Task details:
Go through the lines below and retype each one exactly.

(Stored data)
+ + + + +
# Simulated properties of Sn5PbCO4, polymorph S52 (part 1 of 2)

The nominal charges in Sn5PbCO4 are Sn +2, Pb +2, C -4 and O -2. A structure search gave the polymorphs and their orderings their names. “The learned potential” is the interatomic potential of that search. PET-MAD and PET-OMat are open learned potentials, and are named wherever they're used. Our DFT code, like VASP, is a plane-wave DFT code. These logs supplement a report on the compound, whose other calculations supply the inputs that aren't derived here.

S52, an ordered state, as partly relaxed in r²SCAN+rVV10 with no U, in fractional coordinates:
P1; a 7.476, b 9.041, c 14.177, α 77.0, β 87.1, γ 89.0
Sn 0.856 0.851 0.847
Sn 0.383 0.962 0.893
Sn 0.123 0.379 0.151
Sn 0.633 0.327 0.136
Sn 0.615 0.654 0.633
Sn 0.135 0.241 0.433
Sn 0.887 0.950 0.561
Sn 0.676 0.295 0.427
Sn 0.953 0.008 0.342
Sn 0.164 0.724 0.657
Sn 0.452 0.084 0.343
Sn 0.019 0.435 0.860
Sn 0.560 0.580 0.857
Sn 0.685 0.955 0.088
Sn 0.229 0.871 0.147
Sn 0.415 0.976 0.562
Sn 0.643 0.786 0.417
Sn 0.402 0.447 0.550
Sn 0.941 0.501 0.564
Sn 0.197 0.751 0.439
Pb 0.664 0.185 0.654
Pb 0.922 0.565 0.335
Pb 0.137 0.200 0.660
Pb 0.407 0.533 0.306
C 0.723 0.658 0.068
C 0.671 0.227 0.931
C 0.074 0.145 0.045
C 0.165 0.655 0.001
O 0.698 0.084 0.933
O 0.697 0.543 0.032
O 0.572 0.264 0.999
O 0.200 0.174 0.097
O 0.734 0.328 0.859
O 0.793 0.782 0.011
O 0.387 0.412 0.164
O 0.577 0.820 0.852
O 0.135 0.516 0.995
O 0.056 0.005 0.038
O 0.152 0.679 0.087
O 0.683 0.662 0.155
O 0.201 0.756 0.925
O 0.966 0.248 0.007
O 0.435 0.901 0.042
O 0.844 0.618 0.847
Sn has 0 to 4 O at 2.02–2.41 Å; Pb has 0 or 2 O at 2.51–3.76 Å (uncounted ones from 3.50); C–O contacts of 1.26–1.32 Å.
By those neighbours, the Sn polyhedra share corners and edges with one another and form isolated groups; the Pb polyhedra share corners with one another and form isolated groups. All the bonds between cations and anions together form isolated groups and chains.

A calculation below may use another cell or other axes, or relax the structure again.

## Elastic constants of Sn5PbCO4, polymorph S52

The elastic tensor says how hard the crystal is to deform in each way, and so whether it is mechanically stable, how stiff a polycrystal or a film of it would be, and how fast sound travels in it. It is found here by straining the cell a little, relaxing the atoms and reading the stress.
+ + + + +
Problem solution:
# Simulated properties of Sn5PbCO4, polymorph S52 (part 1 of 2)

The nominal charges in Sn5PbCO4 are Sn +2, Pb +2, C -4 and O -2. A structure search gave the polymorphs and their orderings their names. “The learned potential” is the interatomic potential of that search. PET-MAD and PET-OMat are open learned potentials, and are named wherever they're used. Our DFT code, like VASP, is a plane-wave DFT code. These logs supplement a report on the compound, whose other calculations supply the inputs that aren't derived here.

S52, an ordered state, as partly relaxed in r²SCAN+rVV10 with no U, in fractional coordinates:
P1; a 7.476, b 9.041, c 14.177, α 77.0, β 87.1, γ 89.0
Sn 0.856 0.851 0.847
Sn 0.383 0.962 0.893
Sn 0.123 0.379 0.151
Sn 0.633 0.327 0.136
Sn 0.615 0.654 0.633
Sn 0.135 0.241 0.433
Sn 0.887 0.950 0.561
Sn 0.676 0.295 0.427
Sn 0.953 0.008 0.342
Sn 0.164 0.724 0.657
Sn 0.452 0.084 0.343
Sn 0.019 0.435 0.860
Sn 0.560 0.580 0.857
Sn 0.685 0.955 0.088
Sn 0.229 0.871 0.147
Sn 0.415 0.976 0.562
Sn 0.643 0.786 0.417
Sn 0.402 0.447 0.550
Sn 0.941 0.501 0.564
Sn 0.197 0.751 0.439
Pb 0.664 0.185 0.654
Pb 0.922 0.565 0.335
Pb 0.137 0.200 0.660
Pb 0.407 0.533 0.306
C 0.723 0.658 0.068
C 0.671 0.227 0.931
C 0.074 0.145 0.045
C 0.165 0.655 0.001
O 0.698 0.084 0.933
O 0.697 0.543 0.032
O 0.572 0.264 0.999
O 0.200 0.174 0.097
O 0.734 0.328 0.859
O 0.793 0.782 0.011
O 0.387 0.412 0.164
O 0.577 0.820 0.852
O 0.135 0.516 0.995
O 0.056 0.005 0.038
O 0.152 0.679 0.087
O 0.683 0.662 0.155
O 0.201 0.756 0.925
O 0.966 0.248 0.007
O 0.435 0.901 0.042
O 0.844 0.618 0.847
Sn has 0 to 4 O at 2.02–2.41 Å; Pb has 0 or 2 O at 2.51–3.76 Å (uncounted ones from 3.50); C–O contacts of 1.26–1.32 Å.
By those neighbours, the Sn polyhedra share corners and edges with one another and form isolated groups; the Pb polyhedra share corners with one another and form isolated groups. All the bonds between cations and anions together form isolated groups and chains.

A calculation below may use another cell or other axes, or relax the structure again.

## Elastic constants of Sn5PbCO4, polymorph S52

The elastic tensor says how hard the crystal is to deform in each way, and so whether it is mechanically stable, how stiff a polycrystal or a film of it would be, and how fast sound travels in it. It is found here by straining the cell a little, relaxing the atoms and reading the stress.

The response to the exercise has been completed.